ACTIVITY:
Out of the lines below, please list those that hold the string "atom".

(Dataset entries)
------------------------------------------------------------

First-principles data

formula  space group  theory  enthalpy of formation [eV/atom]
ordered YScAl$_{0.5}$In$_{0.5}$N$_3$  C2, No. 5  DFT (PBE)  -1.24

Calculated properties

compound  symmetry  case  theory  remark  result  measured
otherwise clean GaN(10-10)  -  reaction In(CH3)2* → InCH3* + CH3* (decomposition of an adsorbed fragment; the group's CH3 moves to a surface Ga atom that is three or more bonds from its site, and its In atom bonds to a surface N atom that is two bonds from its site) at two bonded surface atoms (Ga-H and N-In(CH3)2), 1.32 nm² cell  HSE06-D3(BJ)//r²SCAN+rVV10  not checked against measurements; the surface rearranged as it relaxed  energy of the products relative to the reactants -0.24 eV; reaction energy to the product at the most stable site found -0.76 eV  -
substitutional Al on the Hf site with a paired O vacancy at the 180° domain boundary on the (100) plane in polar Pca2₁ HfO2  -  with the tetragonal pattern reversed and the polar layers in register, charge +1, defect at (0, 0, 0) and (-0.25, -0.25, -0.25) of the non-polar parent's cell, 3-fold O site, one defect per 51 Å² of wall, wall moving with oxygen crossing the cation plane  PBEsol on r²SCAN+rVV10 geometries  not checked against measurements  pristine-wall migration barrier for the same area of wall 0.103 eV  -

------------------------------------------------------------

PROBLEM SOLUTION:
formula  space group  theory  enthalpy of formation [eV/atom]
otherwise clean GaN(10-10)  -  reaction In(CH3)2* → InCH3* + CH3* (decomposition of an adsorbed fragment; the group's CH3 moves to a surface Ga atom that is three or more bonds from its site, and its In atom bonds to a surface N atom that is two bonds from its site) at two bonded surface atoms (Ga-H and N-In(CH3)2), 1.32 nm² cell  HSE06-D3(BJ)//r²SCAN+rVV10  not checked against measurements; the surface rearranged as it relaxed  energy of the products relative to the reactants -0.24 eV; reaction energy to the product at the most stable site found -0.76 eV  -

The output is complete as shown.